→ **Problem details**: From the data, copy out every line in which the word "vacancy" appears.

Data for this exercise: Begin

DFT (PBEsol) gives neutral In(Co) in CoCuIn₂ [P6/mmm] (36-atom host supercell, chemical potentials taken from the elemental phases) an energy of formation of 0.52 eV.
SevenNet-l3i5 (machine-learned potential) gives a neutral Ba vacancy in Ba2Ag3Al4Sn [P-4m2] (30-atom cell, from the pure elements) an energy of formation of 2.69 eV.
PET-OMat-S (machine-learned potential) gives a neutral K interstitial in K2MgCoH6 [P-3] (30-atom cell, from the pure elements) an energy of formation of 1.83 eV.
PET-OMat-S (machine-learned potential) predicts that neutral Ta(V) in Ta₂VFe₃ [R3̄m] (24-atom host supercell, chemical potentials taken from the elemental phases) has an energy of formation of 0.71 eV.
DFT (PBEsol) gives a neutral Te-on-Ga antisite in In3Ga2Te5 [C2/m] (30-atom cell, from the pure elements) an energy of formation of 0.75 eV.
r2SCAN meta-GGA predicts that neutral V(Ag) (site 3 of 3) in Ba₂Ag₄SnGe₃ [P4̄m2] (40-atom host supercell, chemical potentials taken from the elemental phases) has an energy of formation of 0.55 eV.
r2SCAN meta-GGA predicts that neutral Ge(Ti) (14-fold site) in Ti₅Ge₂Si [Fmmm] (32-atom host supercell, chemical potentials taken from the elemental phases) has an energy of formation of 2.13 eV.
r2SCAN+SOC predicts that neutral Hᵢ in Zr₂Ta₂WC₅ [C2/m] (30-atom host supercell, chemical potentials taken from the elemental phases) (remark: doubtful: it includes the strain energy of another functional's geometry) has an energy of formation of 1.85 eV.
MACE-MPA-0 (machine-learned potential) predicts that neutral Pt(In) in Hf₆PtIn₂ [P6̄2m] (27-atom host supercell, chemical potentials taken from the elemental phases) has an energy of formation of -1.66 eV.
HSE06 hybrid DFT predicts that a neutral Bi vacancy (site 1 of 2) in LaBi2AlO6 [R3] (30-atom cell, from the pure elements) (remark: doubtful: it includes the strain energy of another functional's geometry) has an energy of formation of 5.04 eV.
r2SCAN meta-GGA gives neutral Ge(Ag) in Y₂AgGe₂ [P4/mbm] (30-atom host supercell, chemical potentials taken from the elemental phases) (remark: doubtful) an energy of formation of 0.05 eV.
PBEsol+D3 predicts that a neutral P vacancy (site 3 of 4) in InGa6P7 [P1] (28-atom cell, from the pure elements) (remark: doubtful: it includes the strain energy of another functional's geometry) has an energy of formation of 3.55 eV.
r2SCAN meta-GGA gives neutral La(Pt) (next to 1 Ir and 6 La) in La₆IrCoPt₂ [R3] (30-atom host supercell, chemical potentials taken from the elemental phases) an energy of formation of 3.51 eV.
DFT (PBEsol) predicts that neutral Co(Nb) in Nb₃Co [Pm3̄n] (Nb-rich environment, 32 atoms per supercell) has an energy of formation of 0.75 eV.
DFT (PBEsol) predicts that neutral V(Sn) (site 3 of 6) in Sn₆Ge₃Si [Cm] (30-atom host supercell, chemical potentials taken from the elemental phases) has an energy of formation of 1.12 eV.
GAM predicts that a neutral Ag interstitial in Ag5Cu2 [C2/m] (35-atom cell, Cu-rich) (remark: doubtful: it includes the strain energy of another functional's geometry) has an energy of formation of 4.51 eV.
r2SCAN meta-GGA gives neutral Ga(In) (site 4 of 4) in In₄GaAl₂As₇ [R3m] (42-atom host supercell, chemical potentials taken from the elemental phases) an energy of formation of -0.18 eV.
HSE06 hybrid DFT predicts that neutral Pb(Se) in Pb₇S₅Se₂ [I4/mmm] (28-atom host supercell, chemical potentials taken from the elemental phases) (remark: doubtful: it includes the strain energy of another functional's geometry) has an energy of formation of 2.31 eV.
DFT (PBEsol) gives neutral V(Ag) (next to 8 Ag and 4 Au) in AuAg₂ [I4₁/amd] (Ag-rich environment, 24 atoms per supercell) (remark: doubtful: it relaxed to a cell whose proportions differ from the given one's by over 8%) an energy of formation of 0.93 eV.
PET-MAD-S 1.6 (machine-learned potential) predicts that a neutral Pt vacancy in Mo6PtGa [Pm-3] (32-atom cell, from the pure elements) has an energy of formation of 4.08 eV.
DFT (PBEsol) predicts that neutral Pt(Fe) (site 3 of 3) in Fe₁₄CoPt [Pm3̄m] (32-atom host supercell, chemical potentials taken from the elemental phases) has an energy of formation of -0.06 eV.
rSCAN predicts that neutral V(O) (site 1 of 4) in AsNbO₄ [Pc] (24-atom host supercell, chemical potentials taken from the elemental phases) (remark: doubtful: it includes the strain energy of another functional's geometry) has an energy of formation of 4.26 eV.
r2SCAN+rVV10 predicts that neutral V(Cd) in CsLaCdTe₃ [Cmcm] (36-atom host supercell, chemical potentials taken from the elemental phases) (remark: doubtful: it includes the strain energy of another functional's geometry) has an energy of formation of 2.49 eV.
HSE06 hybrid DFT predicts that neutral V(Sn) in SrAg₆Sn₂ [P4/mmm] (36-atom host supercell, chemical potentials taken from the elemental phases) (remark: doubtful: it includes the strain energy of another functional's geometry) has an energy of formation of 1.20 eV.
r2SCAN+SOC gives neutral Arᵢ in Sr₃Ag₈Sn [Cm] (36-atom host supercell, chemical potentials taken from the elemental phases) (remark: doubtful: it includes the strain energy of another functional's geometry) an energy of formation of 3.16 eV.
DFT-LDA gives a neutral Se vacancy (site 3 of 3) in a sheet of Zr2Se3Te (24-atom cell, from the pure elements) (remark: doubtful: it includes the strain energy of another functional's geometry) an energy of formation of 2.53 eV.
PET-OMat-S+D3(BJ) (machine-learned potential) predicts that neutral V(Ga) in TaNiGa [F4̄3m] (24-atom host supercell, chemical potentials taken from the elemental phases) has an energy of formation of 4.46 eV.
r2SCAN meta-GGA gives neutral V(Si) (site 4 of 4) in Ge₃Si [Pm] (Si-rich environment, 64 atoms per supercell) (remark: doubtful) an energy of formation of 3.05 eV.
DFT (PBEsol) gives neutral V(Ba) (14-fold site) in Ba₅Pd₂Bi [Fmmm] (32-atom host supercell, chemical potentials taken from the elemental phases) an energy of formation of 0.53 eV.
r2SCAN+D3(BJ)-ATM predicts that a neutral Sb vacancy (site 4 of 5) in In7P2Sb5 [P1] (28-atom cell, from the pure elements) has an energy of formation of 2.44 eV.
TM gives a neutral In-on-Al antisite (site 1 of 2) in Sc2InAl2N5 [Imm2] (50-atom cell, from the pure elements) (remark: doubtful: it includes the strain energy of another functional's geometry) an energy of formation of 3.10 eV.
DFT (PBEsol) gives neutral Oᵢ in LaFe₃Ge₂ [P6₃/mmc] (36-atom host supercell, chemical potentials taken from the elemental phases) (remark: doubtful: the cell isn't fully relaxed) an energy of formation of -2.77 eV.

Data for this exercise: End

→ **Solution for this task**:
SevenNet-l3i5 (machine-learned potential) gives a neutral Ba vacancy in Ba2Ag3Al4Sn [P-4m2] (30-atom cell, from the pure elements) an energy of formation of 2.69 eV.
HSE06 hybrid DFT predicts that a neutral Bi vacancy (site 1 of 2) in LaBi2AlO6 [R3] (30-atom cell, from the pure elements) (remark: doubtful: it includes the strain energy of another functional's geometry) has an energy of formation of 5.04 eV.
PBEsol+D3 predicts that a neutral P vacancy (site 3 of 4) in InGa6P7 [P1] (28-atom cell, from the pure elements) (remark: doubtful: it includes the strain energy of another functional's geometry) has an energy of formation of 3.55 eV.
PET-MAD-S 1.6 (machine-learned potential) predicts that a neutral Pt vacancy in Mo6PtGa [Pm-3] (32-atom cell, from the pure elements) has an energy of formation of 4.08 eV.
DFT-LDA gives a neutral Se vacancy (site 3 of 3) in a sheet of Zr2Se3Te (24-atom cell, from the pure elements) (remark: doubtful: it includes the strain energy of another functional's geometry) an energy of formation of 2.53 eV.
r2SCAN+D3(BJ)-ATM predicts that a neutral Sb vacancy (site 4 of 5) in In7P2Sb5 [P1] (28-atom cell, from the pure elements) has an energy of formation of 2.44 eV.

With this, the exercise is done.